**Task brief:** Below are lines of data; restate word for word those running from the line containing "of 8.59 eV." to the line containing "OEt → MeCHO", inclusive, and no others.

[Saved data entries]
╭──

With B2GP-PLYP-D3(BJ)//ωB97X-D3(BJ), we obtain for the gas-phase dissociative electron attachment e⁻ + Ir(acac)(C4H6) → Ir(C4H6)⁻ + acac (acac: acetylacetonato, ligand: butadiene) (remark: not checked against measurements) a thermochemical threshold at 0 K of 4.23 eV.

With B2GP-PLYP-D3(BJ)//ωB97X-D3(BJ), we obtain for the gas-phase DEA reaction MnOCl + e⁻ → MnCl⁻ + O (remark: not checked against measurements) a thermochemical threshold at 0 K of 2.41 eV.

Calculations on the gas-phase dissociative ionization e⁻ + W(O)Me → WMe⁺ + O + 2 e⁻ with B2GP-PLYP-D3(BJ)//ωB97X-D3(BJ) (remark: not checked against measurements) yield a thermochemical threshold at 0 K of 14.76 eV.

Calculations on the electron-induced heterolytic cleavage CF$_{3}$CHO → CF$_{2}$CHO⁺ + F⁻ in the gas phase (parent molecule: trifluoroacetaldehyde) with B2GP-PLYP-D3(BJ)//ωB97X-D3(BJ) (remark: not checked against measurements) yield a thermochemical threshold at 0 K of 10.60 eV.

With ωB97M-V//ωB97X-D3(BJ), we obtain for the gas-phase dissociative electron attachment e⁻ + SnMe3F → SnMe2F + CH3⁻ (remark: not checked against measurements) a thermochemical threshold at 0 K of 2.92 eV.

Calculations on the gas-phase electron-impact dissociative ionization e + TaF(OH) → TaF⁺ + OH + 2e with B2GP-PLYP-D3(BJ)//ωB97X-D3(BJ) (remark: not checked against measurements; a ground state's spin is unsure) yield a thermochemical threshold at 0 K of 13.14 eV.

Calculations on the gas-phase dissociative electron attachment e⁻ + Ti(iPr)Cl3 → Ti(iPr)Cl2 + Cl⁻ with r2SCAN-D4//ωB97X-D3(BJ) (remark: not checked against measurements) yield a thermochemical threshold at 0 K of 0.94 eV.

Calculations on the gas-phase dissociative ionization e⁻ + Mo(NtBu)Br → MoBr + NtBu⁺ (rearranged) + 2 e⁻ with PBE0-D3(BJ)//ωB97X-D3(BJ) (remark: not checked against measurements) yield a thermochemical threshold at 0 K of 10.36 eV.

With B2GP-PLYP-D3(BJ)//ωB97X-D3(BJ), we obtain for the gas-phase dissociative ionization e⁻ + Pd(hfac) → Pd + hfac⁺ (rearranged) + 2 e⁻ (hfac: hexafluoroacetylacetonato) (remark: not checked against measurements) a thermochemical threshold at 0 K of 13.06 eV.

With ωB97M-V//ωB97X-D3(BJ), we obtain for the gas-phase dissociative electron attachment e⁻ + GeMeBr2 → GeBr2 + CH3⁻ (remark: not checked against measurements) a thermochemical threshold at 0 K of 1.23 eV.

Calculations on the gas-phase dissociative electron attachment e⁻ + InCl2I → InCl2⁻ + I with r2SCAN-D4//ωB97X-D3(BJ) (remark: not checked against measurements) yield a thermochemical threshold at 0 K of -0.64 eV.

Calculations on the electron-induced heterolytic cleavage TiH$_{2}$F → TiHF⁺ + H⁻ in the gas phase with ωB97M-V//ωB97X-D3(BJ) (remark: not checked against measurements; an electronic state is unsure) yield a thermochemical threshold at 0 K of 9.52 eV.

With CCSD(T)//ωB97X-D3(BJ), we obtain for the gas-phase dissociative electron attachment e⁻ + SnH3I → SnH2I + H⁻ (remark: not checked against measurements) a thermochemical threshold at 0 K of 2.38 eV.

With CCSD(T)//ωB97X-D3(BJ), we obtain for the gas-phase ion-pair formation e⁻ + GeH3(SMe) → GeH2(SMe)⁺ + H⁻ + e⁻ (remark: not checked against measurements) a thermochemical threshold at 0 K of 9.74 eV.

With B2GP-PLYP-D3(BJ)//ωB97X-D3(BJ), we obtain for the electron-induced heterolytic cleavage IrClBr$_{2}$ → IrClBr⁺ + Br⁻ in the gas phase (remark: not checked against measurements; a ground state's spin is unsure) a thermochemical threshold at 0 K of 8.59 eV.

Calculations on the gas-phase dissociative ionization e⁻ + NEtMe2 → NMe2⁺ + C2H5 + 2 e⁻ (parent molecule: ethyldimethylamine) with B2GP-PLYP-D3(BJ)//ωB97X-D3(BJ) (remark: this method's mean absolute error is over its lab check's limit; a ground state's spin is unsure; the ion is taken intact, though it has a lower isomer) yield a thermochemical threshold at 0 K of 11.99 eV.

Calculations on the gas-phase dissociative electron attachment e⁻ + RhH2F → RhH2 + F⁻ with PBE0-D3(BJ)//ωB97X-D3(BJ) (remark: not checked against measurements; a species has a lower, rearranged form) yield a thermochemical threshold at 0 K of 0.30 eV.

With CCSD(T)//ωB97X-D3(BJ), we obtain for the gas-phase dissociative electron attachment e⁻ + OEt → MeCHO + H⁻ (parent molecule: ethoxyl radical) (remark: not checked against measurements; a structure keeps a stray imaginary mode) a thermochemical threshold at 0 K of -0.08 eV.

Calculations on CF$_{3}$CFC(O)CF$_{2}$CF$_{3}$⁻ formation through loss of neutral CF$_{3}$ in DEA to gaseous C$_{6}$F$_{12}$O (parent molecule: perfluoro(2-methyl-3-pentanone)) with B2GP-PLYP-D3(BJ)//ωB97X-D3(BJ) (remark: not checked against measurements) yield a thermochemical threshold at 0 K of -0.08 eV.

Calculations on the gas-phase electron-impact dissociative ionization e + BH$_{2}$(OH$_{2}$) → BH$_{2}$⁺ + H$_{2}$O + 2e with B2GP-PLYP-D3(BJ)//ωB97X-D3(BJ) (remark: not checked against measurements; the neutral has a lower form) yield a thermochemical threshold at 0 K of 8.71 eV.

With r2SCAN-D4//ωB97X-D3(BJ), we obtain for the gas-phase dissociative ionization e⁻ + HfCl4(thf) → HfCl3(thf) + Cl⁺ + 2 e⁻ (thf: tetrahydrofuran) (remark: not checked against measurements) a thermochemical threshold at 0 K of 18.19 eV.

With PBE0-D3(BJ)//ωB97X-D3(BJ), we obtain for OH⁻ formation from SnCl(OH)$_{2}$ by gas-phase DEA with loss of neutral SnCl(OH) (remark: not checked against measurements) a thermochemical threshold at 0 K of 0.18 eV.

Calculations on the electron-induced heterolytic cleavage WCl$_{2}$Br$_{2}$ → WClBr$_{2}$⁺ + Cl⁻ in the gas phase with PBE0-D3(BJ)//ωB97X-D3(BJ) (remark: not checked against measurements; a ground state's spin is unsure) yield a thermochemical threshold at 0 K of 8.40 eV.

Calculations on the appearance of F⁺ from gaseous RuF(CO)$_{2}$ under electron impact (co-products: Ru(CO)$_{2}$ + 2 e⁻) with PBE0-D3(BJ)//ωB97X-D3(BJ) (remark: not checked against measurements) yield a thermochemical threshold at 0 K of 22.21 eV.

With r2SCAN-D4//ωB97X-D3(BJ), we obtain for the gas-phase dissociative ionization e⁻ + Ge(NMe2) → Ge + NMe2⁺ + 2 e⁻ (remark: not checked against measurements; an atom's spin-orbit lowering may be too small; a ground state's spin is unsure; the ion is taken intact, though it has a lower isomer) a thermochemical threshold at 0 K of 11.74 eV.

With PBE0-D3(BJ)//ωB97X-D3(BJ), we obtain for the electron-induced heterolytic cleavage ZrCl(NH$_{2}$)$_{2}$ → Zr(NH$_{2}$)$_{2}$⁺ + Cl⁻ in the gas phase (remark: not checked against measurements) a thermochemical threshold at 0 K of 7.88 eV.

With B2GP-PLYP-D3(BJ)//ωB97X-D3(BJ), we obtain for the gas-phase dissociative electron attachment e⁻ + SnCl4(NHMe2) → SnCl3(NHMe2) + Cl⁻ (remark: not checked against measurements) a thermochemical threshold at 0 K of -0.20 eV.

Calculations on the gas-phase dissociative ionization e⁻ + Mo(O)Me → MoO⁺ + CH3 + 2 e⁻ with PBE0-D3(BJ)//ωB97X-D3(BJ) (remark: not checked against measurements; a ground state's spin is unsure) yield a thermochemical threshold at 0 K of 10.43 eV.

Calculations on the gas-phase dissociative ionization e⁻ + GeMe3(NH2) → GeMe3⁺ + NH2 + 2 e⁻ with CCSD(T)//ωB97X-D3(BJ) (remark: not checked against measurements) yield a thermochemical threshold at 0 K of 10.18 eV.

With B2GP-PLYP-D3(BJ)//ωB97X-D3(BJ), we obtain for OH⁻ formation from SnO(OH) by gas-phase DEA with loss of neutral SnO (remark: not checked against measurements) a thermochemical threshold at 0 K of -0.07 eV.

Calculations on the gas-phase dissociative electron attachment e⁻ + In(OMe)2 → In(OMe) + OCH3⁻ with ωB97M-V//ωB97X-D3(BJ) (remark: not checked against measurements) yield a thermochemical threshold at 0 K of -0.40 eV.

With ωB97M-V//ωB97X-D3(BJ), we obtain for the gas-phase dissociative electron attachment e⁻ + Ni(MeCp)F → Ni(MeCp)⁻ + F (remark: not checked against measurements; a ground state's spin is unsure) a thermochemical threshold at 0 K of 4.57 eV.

╰──

**Response:**
With B2GP-PLYP-D3(BJ)//ωB97X-D3(BJ), we obtain for the electron-induced heterolytic cleavage IrClBr$_{2}$ → IrClBr⁺ + Br⁻ in the gas phase (remark: not checked against measurements; a ground state's spin is unsure) a thermochemical threshold at 0 K of 8.59 eV.

Calculations on the gas-phase dissociative ionization e⁻ + NEtMe2 → NMe2⁺ + C2H5 + 2 e⁻ (parent molecule: ethyldimethylamine) with B2GP-PLYP-D3(BJ)//ωB97X-D3(BJ) (remark: this method's mean absolute error is over its lab check's limit; a ground state's spin is unsure; the ion is taken intact, though it has a lower isomer) yield a thermochemical threshold at 0 K of 11.99 eV.

Calculations on the gas-phase dissociative electron attachment e⁻ + RhH2F → RhH2 + F⁻ with PBE0-D3(BJ)//ωB97X-D3(BJ) (remark: not checked against measurements; a species has a lower, rearranged form) yield a thermochemical threshold at 0 K of 0.30 eV.

With CCSD(T)//ωB97X-D3(BJ), we obtain for the gas-phase dissociative electron attachment e⁻ + OEt → MeCHO + H⁻ (parent molecule: ethoxyl radical) (remark: not checked against measurements; a structure keeps a stray imaginary mode) a thermochemical threshold at 0 K of -0.08 eV.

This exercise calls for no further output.